- Work required -
Determine how many lines below include the string "Immm". Reply with the number only.

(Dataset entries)
Output of a DFT surrogate for materials that may not exist (not first-principles results):

Au4 Be2 La2 Pd1 Si1 [P-4m2, no. 115]
functional: ML-r2SCAN
maximum Drude plasma frequency: 4.84 eV

Fe3 Ni1 Sb3 Te1 [R3m, no. 160]
functional: ML-r2SCAN
maximum Drude plasma frequency: 2.74 eV

P2 Pd1 Zn1 [Pca21, no. 29]
functional: ML-r2SCAN
maximum Drude plasma frequency: 3.09 eV

Au1 Pt1 W1 Zn3 Zr3 [P-6, no. 174]
functional: ML-r2SCAN
maximum Drude plasma frequency: 4.07 eV

Ni3 S2 Te2 V1 [Cmm2, no. 35]
functional: ML-r2SCAN
maximum Drude plasma frequency: 2.43 eV

Cu6 F12 Zn1 [R-3, no. 148]
functional: ML-r2SCAN
maximum Drude plasma frequency: 0.68 eV

MgZnAl [Pnma]
functional: ML-r2SCAN
maximum Drude plasma frequency: 6.94 eV

PdVB [Fdd2]
functional: ML-r2SCAN
maximum Drude plasma frequency: 3.07 eV

Al2 Ca1 Hf1 Li2 Sr2 [Cm, no. 8]
functional: ML-r2SCAN
maximum Drude plasma frequency: 2.28 eV

Ba2CuAs2 [C2/m]
functional: ML-r²SCAN+rVV10
maximum Drude plasma frequency: 0.53 eV

Al4 Ba2 Lu1 [I4/mmm, no. 139]
functional: ML-r2SCAN
maximum Drude plasma frequency: 3.33 eV

La3Zn8In3 [Immm]
functional: ML-r2SCAN
maximum Drude plasma frequency: 3.88 eV

Sc2TiCu [P4/mmm]
functional: ML-r2SCAN
maximum Drude plasma frequency: 3.01 eV

Au1 Mg1 Sb1 [P63/mmc, no. 194]
functional: ML-r²SCAN+rVV10
maximum Drude plasma frequency: 3.89 eV

Ag1 La2 Zn3 [Fmmm, no. 69]
functional: ML-r2SCAN
maximum Drude plasma frequency: 3.84 eV

In2 Pd2 Rh5 Si3 Zr3 [P1, no. 1]
functional: ML-r2SCAN
maximum Drude plasma frequency: 3.27 eV

As4 La3 Si1 [P2/c, no. 13]
functional: ML-r²SCAN+rVV10
maximum Drude plasma frequency: 3.06 eV

PdGeSb [P21/c]
functional: ML-r²SCAN+rVV10
maximum Drude plasma frequency: 2.52 eV

Co5 S1 Te2 [I4/mmm, no. 139]
functional: ML-r²SCAN+rVV10
maximum Drude plasma frequency: 3.34 eV

Al3 Au3 Ir16 Ti5 [P1, no. 1]
functional: ML-r2SCAN
maximum Drude plasma frequency: 3.09 eV

Ir1 Mg6 Pd2 [Immm, no. 71]
functional: ML-r2SCAN
maximum Drude plasma frequency: 4.44 eV

Dy2 Ge2 Hg1 [R3m, no. 160]
functional: ML-r2SCAN
maximum Drude plasma frequency: 1.84 eV

As26 Ca9 Sc6 Sn6 Ti3 [C2/m, no. 12]
functional: ML-r2SCAN
maximum Drude plasma frequency: 3.11 eV

Hf2MgRh4Zn [Pmma]
functional: ML-r2SCAN
maximum Drude plasma frequency: 3.13 eV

- Response to this task -
2